Your answer should consist of the complete listing, repeated verbatim.

[[ DATASET CONTENT open ]]

{"formula": "NbRu(101)/B6O(0001) junction", "xc": "ML-r2SCAN+rVV10", "remark": "this method failed a lab check", "W_sep [J/m^2]": 4.47}
{"formula": "CdSnAs2(100)/SrTiN2(001) junction", "xc": "ML-r2SCAN+rVV10", "remark": "this method failed a lab check", "W_sep [J/m^2]": 0.74}
{"formula": "Nd2O2Te(103)/AgScSe2(10-12) junction", "xc": "ML-r2SCAN+rVV10", "remark": "this method failed a lab check", "W_sep [J/m^2]": 1.08}
{"formula": "LaPb3(111)/HfO2(011) [Pbca] junction", "xc": "ML-r2SCAN+rVV10", "remark": "this method failed a lab check", "W_sep [J/m^2]": 1.18}
{"formula": "Ca3AsN(100)/LaMg3(110) junction", "xc": "ML-r2SCAN+rVV10", "remark": "this method failed a lab check", "W_sep [J/m^2]": 1.18}
{"formula": "AuSn(10-11)/CaF2(111) junction", "xc": "ML-r2SCAN+rVV10", "remark": "this method failed a lab check", "W_sep [J/m^2]": 0.36}
{"formula": "Pn-3m SiC2N4(100) on P42/mnm MgF2(101)", "xc": "ML-r2SCAN+rVV10", "remark": "this method failed a lab check", "W_sep [J/m^2]": 1.03}
{"formula": "PbClF(001)/CuInSe2(110) junction", "xc": "ML-r2SCAN+rVV10", "remark": "this method failed a lab check", "W_sep [J/m^2]": 0.31}
{"formula": "Fm-3m CaF2(110) on F-43m BeS(110)", "xc": "ML-r2SCAN+rVV10", "remark": "this method failed a lab check", "W_sep [J/m^2]": 0.95}
{"formula": "I41/amd Sn(100) on Pmn21 AgCd2GaS4(010)", "xc": "ML-r2SCAN+rVV10", "remark": "this method failed a lab check", "W_sep [J/m^2]": 0.53}
{"formula": "TaO2(110)/La2SiO5(10-1) junction", "xc": "ML-r2SCAN+rVV10", "remark": "this method failed a lab check", "W_sep [J/m^2]": 1.37}
{"formula": "I4/mmm Nd2O2Te(101) on P4mm BaTiO3(100)", "xc": "ML-r2SCAN+rVV10", "remark": "this method failed a lab check", "W_sep [J/m^2]": 1.73}
{"formula": "TiSi(001)/Nb2AlC(10-10) junction, lattice match 3", "xc": "ML-r2SCAN+rVV10", "remark": "this method failed a lab check", "W_sep [J/m^2]": 2.30}
{"formula": "ZnSe(111)A/Ba2ZnSb2(011) junction", "xc": "ML-r2SCAN+rVV10", "remark": "this method failed a lab check", "W_sep [J/m^2]": 0.85}
{"formula": "BaZnOS(110)/Ni2Si(001) junction", "xc": "ML-r2SCAN+rVV10", "remark": "this method failed a lab check", "W_sep [J/m^2]": 2.10}
{"formula": "Ta2C(10-10)/SrO(100) junction", "xc": "ML-r2SCAN+rVV10", "remark": "this method failed a lab check", "W_sep [J/m^2]": 1.77}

[[ DATASET CONTENT closed ]]

— EXERCISE ANSWER —
{"formula": "NbRu(101)/B6O(0001) junction", "xc": "ML-r2SCAN+rVV10", "remark": "this method failed a lab check", "W_sep [J/m^2]": 4.47}
{"formula": "CdSnAs2(100)/SrTiN2(001) junction", "xc": "ML-r2SCAN+rVV10", "remark": "this method failed a lab check", "W_sep [J/m^2]": 0.74}
{"formula": "Nd2O2Te(103)/AgScSe2(10-12) junction", "xc": "ML-r2SCAN+rVV10", "remark": "this method failed a lab check", "W_sep [J/m^2]": 1.08}
{"formula": "LaPb3(111)/HfO2(011) [Pbca] junction", "xc": "ML-r2SCAN+rVV10", "remark": "this method failed a lab check", "W_sep [J/m^2]": 1.18}
{"formula": "Ca3AsN(100)/LaMg3(110) junction", "xc": "ML-r2SCAN+rVV10", "remark": "this method failed a lab check", "W_sep [J/m^2]": 1.18}
{"formula": "AuSn(10-11)/CaF2(111) junction", "xc": "ML-r2SCAN+rVV10", "remark": "this method failed a lab check", "W_sep [J/m^2]": 0.36}
{"formula": "Pn-3m SiC2N4(100) on P42/mnm MgF2(101)", "xc": "ML-r2SCAN+rVV10", "remark": "this method failed a lab check", "W_sep [J/m^2]": 1.03}
{"formula": "PbClF(001)/CuInSe2(110) junction", "xc": "ML-r2SCAN+rVV10", "remark": "this method failed a lab check", "W_sep [J/m^2]": 0.31}
{"formula": "Fm-3m CaF2(110) on F-43m BeS(110)", "xc": "ML-r2SCAN+rVV10", "remark": "this method failed a lab check", "W_sep [J/m^2]": 0.95}
{"formula": "I41/amd Sn(100) on Pmn21 AgCd2GaS4(010)", "xc": "ML-r2SCAN+rVV10", "remark": "this method failed a lab check", "W_sep [J/m^2]": 0.53}
{"formula": "TaO2(110)/La2SiO5(10-1) junction", "xc": "ML-r2SCAN+rVV10", "remark": "this method failed a lab check", "W_sep [J/m^2]": 1.37}
{"formula": "I4/mmm Nd2O2Te(101) on P4mm BaTiO3(100)", "xc": "ML-r2SCAN+rVV10", "remark": "this method failed a lab check", "W_sep [J/m^2]": 1.73}
{"formula": "TiSi(001)/Nb2AlC(10-10) junction, lattice match 3", "xc": "ML-r2SCAN+rVV10", "remark": "this method failed a lab check", "W_sep [J/m^2]": 2.30}
{"formula": "ZnSe(111)A/Ba2ZnSb2(011) junction", "xc": "ML-r2SCAN+rVV10", "remark": "this method failed a lab check", "W_sep [J/m^2]": 0.85}
{"formula": "BaZnOS(110)/Ni2Si(001) junction", "xc": "ML-r2SCAN+rVV10", "remark": "this method failed a lab check", "W_sep [J/m^2]": 2.10}
{"formula": "Ta2C(10-10)/SrO(100) junction", "xc": "ML-r2SCAN+rVV10", "remark": "this method failed a lab check", "W_sep [J/m^2]": 1.77}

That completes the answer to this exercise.